* [DESCRIPTION OF THE TASK]:
A line belongs in the answer if it contains "splitting"; copy every such line from the entries below.

* [INFORMATION PROVIDED]:
Ba3Mn2TeO9 in P63mc was studied in ML-r²SCAN+U and HSE06, where its static relative permittivity equals 19.1. a-SiO2/IrO_x/a-HfO2 (3.6×10¹⁴ Ir atoms/cm² in the interlayer) was studied in ML-r²SCAN (remark: a learned potential made the glass; this method failed a lab check; the HfO2 is largely crystalline), where its Vth change equals -0.355 V. Within ML-r²SCAN+rVV10 with HSE06 band edges, Si3Ge (112) [diamond structure (110)] on ZnSnP2 (110) is found to have a ΔEv (Si3Ge relative to ZnSnP2) of 0.44 eV. Within ML-r²SCAN, the (101) surface of NaGe4As7 in Fmm2 is found to have a surface energy γ of 0.39 J/m2. Within ML-r²SCAN+rVV10, monolayer antimonene on Ir(100) is found to have an unrelaxed W_sep of 2.55 J/m2. Within ML-HSE06, on the structure from r²SCAN, SiO(O2) in C2/c is found to have an ion-clamped dielectric constant from the HSE06 hybrid functional of 2.17. HfC on a GaAs (110) substrate was studied in ML-r²SCAN, where its specific interfacial energy equals 0.73 J/m2. Zn2HfON2 in Cmc21 was studied in ML-HSE06, where its predicted E_gap equals 3.20 eV. KTlSnS3 in C2/m was studied in ML-r²SCAN+rVV10, where its conduction-band effective mass equals 0.82 m₀. The (100) surface of skutterudite IrAs3 (from the bulk band edges) was studied in ML-r²SCAN, where its VBM depth below vacuum equals 4.68 eV. Within ML-HSE06, WOF2 in Immm is found to have a predicted E_gap of 0.04 eV. Within ML-r²SCAN, quasi-harmonic to first order, CsTaN2 in Fd-3m is found to have a direction-averaged linear expansion coefficient αL(300 K) computed with the r2SCAN functional of 2.2 ppm/K. Within ML-r²SCAN, neutral V_Cd in Cd3Zn7Ga4Se15 in Cm (under cadmium-rich conditions) is found to have a defect formation energy of 0.52 eV. Within ML-r²SCAN, Au3Zr in contact with Al2O3 (remark: a learned potential made the glass) is found to have a rigid work of separation of 1.37 J/m2. Within ML-r²SCAN, crystalline PtC on amorphous HfO2 (remark: a learned potential made the glass) is found to have a rigid work of separation of 1.87 J/m2. Within ML-r²SCAN, BaAg5 in P6/mmm is found to have a predicted E_gap of 0.00 eV. Within ML-r²SCAN, YNiV4 in I4/mmm is found to have an intraband plasma frequency of 2.63 eV. Y4Se3As in Cmmm was studied in ML-HSE06, where its predicted E_gap equals 0.00 eV. The (021) surface of CeInI3 in Cmcm was studied in ML-r²SCAN+rVV10, where its surface energy γ equals 0.19 J/m2. Within ML-r²SCAN, the (010) surface of V3Mo2O12 in Pbcn is found to have a surface energy γ of 0.51 J/m2. Within ML-HSE06 + spin-orbit coupling, In0.5625Al0.4375As/InP on GaAs(110) (remark: this method failed a lab check) is found to have a ΔEv (In0.5625Al0.4375As relative to InP) of 0.25 eV. Al4Sn3O12 in I-43d was studied in ML-r²SCAN, where its average linear thermal expansion coefficient at 300 K equals 1.0 ppm/K. TiIr2Au2Al in P4mm was studied in ML-r²SCAN, where its B0 equals 201 GPa. Within an ML model of a dielectric-dependent hybrid + spin-orbit coupling, a β-Al0.25In0.5Ga1.25O3/β-(AlxGa1−x)2O3 (x = 0.375) heterostructure on β-Al0.25Ga1.75O3(010) (remark: this method failed a lab check) is found to have a ΔEv (β-Al0.25In0.5Ga1.25O3 relative to β-Al0.75Ga1.25O3) of 0.15 eV.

Output of a DFT surrogate for real and hypothetical materials (not calculations).

We ran ML-GW (G0W0@HSE06) on tetragonal Ag₂HgSiSe₄ [I4̄2m, #121] and found that its estimated band gap is 1.10 eV.

We ran ML-hybrid DFT (HSE06) on cubic Tl₂Zn₂(SO₄)₃ [P2₁3, #198] (remark: without LO-TO splitting) and found that its highest zone-center phonon is 1223 cm-1.

We ran ML-RPBE on trigonal Gd₃Zr₂Ga₃Cu₁₀B₆(112̄0) surface [P3m1, #156] and found that its adsorption energy of CH3 by RPBE is 0.07 eV.

We ran ML-DFT (r2SCAN) on amorphous Fe70B18Ta9W3 (remark: a learned potential made the glass) and found that its formation energy is 0.06 eV/atom.

When melt-quenched amorphous SiMgYON (16.4 at.% Si, 13.2 at.% Mg, 11.5 at.% Y, 50.1 at.% O and 8.8 at.% N) is calculated with ML-hybrid DFT (HSE06) (remark: a learned potential made the glass), the estimated gap with tail states is 4.50 eV.

When tetragonal BaYNb₄In₃O₁₁ [I4/mmm, #139] is calculated with ML-DFT (r2SCAN), the bulk modulus is 128 GPa.

When Ta in W at 800 K is calculated with ML-DFT (r2SCAN), the free energy of segregation to grain boundaries is -0.20 eV.

We ran ML-hybrid DFT (HSE06) on orthorhombic KTbMgTe₃ [Cmcm, #63] (remark: 4f levels left out) and found that its estimated band gap is 2.27 eV.

When monoclinic La₂Si₂O₇(001) deposited on InSe(0001) [P6₃/mmc] is calculated with ML-r²SCAN+rVV10 (remark: this method failed a lab check), the work of separation is 0.29 J/m².

We ran ML-DFT (r2SCAN) on melt-quenched amorphous AlMgON (41.6 at.% Al, 3.1 at.% Mg, 34.8 at.% O and 20.5 at.% N) (remark: a learned potential made the glass) and found that its estimated gap with tail states is 2.86 eV.

When orthorhombic ZrNi₂(110) surface [Immm, #71] is calculated with an ML model of the study of adsorption in HSE06+D4 (starting from r²SCAN's structures), the adsorption energy of O by HSE06+D4 is -1.89 eV.

When cubic GdNi [Pm3̄m, #221] is calculated with ML-DFT (PBEsol), the resistivity at 300 K is 17.4 μΩ cm.

We ran ML-r²SCAN+U on monoclinic Y₂InFeO₆ [P2₁/c, #14] and found that its bulk modulus is 181 GPa.

We ran ML-DFT (r2SCAN) on trigonal RaEu₂(PO₄)₂ [P312, #149] and found that its formation energy is -3.10 eV/atom.

We ran ML-DFT (r2SCAN) on rhombohedral Y₂Al₁₇(011̄2) surface [R3̄m, #166] and found that its work function is 4.02 eV.

We ran ML-r²SCAN+rVV10 on monoclinic MnGeO₄ [P2/m, #10] (remark: without LO-TO splitting) and found that its highest zone-center phonon is 804 cm-1.

We ran ML-hybrid DFT (HSE06) on the (21-31) surface of NaCaAlF6 [P321] (from the bulk band edges) and found that its ionization potential is 10.77 eV.

We ran ML-HSE06, on the structure from r²SCAN on orthorhombic Na₂ZrS₃ [Cmcm, #63] and found that its electronic permittivity in HSE06 is 4.38.

When trigonal La(NH₂)I₂ [P3̄m1, #164] is calculated with ML-DFT (r2SCAN), the static dielectric constant is 9.9.

When tetragonal AgLiZnGeTe₄(213) surface [I4̄, #82] is calculated with ML-r²SCAN+rVV10, the surface energy is 0.47 J/m2.

We ran ML-DFT (r2SCAN) on tetragonal palladium sulfide (PdS) [P4₂/mmc, #131] (for T = 300 K) and found that its isotopically pure lattice thermal conductivity is 50 W/(m K).

We ran ML-r²SCAN+rVV10 on orthorhombic Li₂PtBr₄(010) surface [Cmce, #64] and found that its ionization potential is 6.03 eV.

We ran an ML model of a dielectric-dependent hybrid+SOC on the β-Ga₁.₇₅Al₀.₂₅O₃/β-Al₁.₂₅In₀.₂₅Ga₀.₅O₃ interface on β-Al₀.₅In₀.₂₅Ga₁.₂₅O₃(2̄01) (remark: this method failed a lab check) and found that its hole barrier from the first layer into the second is 0.13 eV.

When C49 ZrSi₂(021) deposited on cubic La₂O₃(110) is calculated with ML-r²SCAN+rVV10 (remark: this method failed a lab check), the work of separation is 1.25 J/m².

* [EXERCISE ANSWER]:
We ran ML-hybrid DFT (HSE06) on cubic Tl₂Zn₂(SO₄)₃ [P2₁3, #198] (remark: without LO-TO splitting) and found that its highest zone-center phonon is 1223 cm-1.
We ran ML-r²SCAN+rVV10 on monoclinic MnGeO₄ [P2/m, #10] (remark: without LO-TO splitting) and found that its highest zone-center phonon is 804 cm-1.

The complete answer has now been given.